- **EXERCISE REQUIREMENTS**
Look over the material for the string "cleavage". Copy every line where it turns up.

------------------------------------------------

DFT results

| Compound | Case | Theory | Remark | Result |
|---|---|---|---|---|
| the aqueous cleavage of the Si-N bond of Si(NH2)2-NH in the ring Si(NH2)2NH(SiH2NH)2 (a cluster model of silicon nitride) by water | 3 further explicit waters, in pure water, associative path | PBE0-D3(BJ)/SMD//B3LYP-D4 | this method missed its lab check; in ωB97M-V/SMD it lies below a neighboring minimum, so is no barrier from that side | TS3 free energy vs. free reactants (H transfer with Si-N bond rupture, 25 °C) 22.7 kJ/mol |
| aqueous cleavage of the Sn-O bond of Sn(CH3)(OH)2-OSn(OH)2CH3 (a cluster model of a tin-oxo resist) by HO2⁻ (keeping its O-O bond) | 3 further explicit waters, etchant at 1 mol/L, a path on which the metal first binds the new group | r2SCAN-D4/SMD//B3LYP-D4 | this method missed its lab check; no saddle was found, so a constrained structure stands in for it; includes the metal's uptake of water; the metal may hold too few waters; forms with a further bridge, which can be much lower, were left out | TS3 free energy vs. free reactants (Sn-O bond rupture, 25 °C) -20.4 kJ/mol |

------------------------------------------------

- **EXERCISE RESULT**
| the aqueous cleavage of the Si-N bond of Si(NH2)2-NH in the ring Si(NH2)2NH(SiH2NH)2 (a cluster model of silicon nitride) by water | 3 further explicit waters, in pure water, associative path | PBE0-D3(BJ)/SMD//B3LYP-D4 | this method missed its lab check; in ωB97M-V/SMD it lies below a neighboring minimum, so is no barrier from that side | TS3 free energy vs. free reactants (H transfer with Si-N bond rupture, 25 °C) 22.7 kJ/mol |
| aqueous cleavage of the Sn-O bond of Sn(CH3)(OH)2-OSn(OH)2CH3 (a cluster model of a tin-oxo resist) by HO2⁻ (keeping its O-O bond) | 3 further explicit waters, etchant at 1 mol/L, a path on which the metal first binds the new group | r2SCAN-D4/SMD//B3LYP-D4 | this method missed its lab check; no saddle was found, so a constrained structure stands in for it; includes the metal's uptake of water; the metal may hold too few waters; forms with a further bridge, which can be much lower, were left out | TS3 free energy vs. free reactants (Sn-O bond rupture, 25 °C) -20.4 kJ/mol |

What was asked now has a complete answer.